● Task requirements: Below are the records. Retype exactly the lines between the lines holding "Ta -10.024 4.652 8.412" and "B -0.001 0.002 10.545", inclusive.

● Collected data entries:

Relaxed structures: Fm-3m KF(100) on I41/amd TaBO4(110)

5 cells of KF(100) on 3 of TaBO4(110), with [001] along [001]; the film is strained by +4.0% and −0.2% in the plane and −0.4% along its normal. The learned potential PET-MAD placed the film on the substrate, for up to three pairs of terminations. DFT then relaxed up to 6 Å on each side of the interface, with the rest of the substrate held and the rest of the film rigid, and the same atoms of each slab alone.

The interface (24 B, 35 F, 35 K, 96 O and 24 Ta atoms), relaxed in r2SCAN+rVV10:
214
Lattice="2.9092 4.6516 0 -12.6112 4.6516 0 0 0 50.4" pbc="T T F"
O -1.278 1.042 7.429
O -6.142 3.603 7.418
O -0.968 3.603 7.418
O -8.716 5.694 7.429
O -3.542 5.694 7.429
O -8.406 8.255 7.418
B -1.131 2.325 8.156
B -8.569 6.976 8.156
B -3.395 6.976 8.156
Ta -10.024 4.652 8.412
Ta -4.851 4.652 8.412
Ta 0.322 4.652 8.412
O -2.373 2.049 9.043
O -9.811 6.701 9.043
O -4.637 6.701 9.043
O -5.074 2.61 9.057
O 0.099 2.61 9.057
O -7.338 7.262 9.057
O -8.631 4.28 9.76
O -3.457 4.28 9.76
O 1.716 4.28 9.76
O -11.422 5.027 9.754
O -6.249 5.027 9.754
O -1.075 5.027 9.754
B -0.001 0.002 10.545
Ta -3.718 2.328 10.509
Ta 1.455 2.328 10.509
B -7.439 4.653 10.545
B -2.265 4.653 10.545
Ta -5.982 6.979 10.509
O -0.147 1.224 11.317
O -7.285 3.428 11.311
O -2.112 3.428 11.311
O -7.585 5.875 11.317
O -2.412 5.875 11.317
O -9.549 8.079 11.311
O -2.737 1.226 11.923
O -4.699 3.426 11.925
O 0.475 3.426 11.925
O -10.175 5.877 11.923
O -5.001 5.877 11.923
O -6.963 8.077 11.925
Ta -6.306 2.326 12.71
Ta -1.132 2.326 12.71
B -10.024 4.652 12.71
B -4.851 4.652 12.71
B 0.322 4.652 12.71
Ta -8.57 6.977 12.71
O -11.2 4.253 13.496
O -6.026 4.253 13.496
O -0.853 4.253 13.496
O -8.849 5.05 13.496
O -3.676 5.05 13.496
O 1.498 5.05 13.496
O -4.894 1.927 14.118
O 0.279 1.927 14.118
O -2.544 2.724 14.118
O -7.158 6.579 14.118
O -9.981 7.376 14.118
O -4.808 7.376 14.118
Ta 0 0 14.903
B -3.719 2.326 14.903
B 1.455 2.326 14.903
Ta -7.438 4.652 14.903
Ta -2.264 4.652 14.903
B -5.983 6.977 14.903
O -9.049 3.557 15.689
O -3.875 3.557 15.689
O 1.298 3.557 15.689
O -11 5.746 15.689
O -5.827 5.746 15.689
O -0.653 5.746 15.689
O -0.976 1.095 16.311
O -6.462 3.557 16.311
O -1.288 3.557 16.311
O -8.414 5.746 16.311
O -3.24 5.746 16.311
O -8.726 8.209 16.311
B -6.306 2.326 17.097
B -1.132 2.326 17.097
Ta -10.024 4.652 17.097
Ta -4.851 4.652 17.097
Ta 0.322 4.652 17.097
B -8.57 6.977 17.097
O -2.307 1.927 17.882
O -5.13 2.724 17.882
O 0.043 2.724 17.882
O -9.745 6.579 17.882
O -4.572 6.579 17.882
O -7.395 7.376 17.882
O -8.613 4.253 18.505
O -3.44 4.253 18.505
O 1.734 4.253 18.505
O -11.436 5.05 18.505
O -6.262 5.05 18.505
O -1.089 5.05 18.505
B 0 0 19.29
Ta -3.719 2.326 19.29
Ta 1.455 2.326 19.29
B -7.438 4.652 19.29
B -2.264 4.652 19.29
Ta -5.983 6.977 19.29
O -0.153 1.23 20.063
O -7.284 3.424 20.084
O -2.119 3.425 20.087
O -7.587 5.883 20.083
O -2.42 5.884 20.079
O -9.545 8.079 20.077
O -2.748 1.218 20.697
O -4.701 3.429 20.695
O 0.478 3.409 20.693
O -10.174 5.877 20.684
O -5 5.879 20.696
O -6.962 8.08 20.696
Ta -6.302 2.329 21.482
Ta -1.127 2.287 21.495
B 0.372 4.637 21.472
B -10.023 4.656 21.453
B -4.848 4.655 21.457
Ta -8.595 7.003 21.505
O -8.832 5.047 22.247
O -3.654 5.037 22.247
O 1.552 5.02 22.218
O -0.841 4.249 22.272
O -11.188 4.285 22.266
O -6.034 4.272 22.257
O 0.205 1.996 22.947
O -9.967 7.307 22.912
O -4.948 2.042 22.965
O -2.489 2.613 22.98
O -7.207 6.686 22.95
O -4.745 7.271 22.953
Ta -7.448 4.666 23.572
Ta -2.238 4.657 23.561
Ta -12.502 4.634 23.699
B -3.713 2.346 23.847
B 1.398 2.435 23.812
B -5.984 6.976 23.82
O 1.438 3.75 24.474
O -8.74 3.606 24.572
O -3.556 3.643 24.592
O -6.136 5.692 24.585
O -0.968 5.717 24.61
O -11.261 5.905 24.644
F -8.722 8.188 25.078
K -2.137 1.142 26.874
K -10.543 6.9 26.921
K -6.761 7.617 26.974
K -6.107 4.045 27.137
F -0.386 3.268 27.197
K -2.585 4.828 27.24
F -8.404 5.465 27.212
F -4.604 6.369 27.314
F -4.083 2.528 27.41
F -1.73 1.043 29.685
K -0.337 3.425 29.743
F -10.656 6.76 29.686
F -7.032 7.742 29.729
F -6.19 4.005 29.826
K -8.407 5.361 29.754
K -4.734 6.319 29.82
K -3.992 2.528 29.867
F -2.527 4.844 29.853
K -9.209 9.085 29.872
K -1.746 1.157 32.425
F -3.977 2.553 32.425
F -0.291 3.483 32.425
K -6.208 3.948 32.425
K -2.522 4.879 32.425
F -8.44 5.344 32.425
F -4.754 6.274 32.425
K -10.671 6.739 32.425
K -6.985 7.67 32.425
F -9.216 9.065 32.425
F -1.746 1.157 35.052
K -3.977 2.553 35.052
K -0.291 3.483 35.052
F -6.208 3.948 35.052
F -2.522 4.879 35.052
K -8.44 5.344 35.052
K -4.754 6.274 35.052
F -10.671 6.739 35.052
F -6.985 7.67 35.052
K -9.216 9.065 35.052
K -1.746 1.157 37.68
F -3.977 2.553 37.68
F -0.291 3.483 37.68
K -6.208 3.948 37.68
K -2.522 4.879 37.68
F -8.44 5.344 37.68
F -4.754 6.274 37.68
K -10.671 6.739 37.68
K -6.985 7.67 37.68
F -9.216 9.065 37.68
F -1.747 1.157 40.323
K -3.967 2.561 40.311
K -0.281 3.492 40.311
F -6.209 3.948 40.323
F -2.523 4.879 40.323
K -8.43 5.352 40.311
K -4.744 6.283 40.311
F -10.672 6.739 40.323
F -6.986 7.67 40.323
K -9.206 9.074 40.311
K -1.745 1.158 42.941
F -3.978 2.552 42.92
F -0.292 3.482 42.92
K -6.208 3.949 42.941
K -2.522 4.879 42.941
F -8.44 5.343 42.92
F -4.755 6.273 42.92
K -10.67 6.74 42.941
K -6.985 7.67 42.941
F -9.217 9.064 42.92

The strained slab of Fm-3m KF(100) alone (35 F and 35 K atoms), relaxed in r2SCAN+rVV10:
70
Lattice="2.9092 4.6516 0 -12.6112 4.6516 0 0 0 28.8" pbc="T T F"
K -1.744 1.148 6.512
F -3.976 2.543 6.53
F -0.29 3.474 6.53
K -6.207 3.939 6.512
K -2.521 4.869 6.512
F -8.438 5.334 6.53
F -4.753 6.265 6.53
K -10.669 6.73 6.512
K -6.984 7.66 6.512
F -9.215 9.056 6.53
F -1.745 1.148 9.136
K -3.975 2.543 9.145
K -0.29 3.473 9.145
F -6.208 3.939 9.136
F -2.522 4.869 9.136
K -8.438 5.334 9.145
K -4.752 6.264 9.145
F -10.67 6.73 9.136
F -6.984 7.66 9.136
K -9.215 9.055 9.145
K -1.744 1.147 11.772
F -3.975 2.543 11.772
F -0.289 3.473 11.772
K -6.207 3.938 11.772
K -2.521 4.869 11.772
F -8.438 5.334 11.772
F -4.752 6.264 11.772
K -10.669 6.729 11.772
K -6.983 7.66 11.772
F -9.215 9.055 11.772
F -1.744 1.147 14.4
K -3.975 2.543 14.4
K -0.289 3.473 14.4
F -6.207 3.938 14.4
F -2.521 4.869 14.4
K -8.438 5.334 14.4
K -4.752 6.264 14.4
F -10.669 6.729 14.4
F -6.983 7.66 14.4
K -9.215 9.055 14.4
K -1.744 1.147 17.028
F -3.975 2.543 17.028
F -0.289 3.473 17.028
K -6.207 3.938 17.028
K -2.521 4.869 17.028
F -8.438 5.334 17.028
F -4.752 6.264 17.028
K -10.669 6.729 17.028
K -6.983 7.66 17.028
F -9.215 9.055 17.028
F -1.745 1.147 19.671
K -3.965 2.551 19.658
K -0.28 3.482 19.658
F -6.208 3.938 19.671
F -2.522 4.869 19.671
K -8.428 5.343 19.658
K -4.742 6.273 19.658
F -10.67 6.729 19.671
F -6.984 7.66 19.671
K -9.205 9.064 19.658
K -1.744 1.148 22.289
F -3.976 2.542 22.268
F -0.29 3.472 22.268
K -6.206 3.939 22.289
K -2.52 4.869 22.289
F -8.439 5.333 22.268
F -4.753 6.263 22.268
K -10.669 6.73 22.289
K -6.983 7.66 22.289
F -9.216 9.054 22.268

● Written response:
Ta -10.024 4.652 8.412
Ta -4.851 4.652 8.412
Ta 0.322 4.652 8.412
O -2.373 2.049 9.043
O -9.811 6.701 9.043
O -4.637 6.701 9.043
O -5.074 2.61 9.057
O 0.099 2.61 9.057
O -7.338 7.262 9.057
O -8.631 4.28 9.76
O -3.457 4.28 9.76
O 1.716 4.28 9.76
O -11.422 5.027 9.754
O -6.249 5.027 9.754
O -1.075 5.027 9.754
B -0.001 0.002 10.545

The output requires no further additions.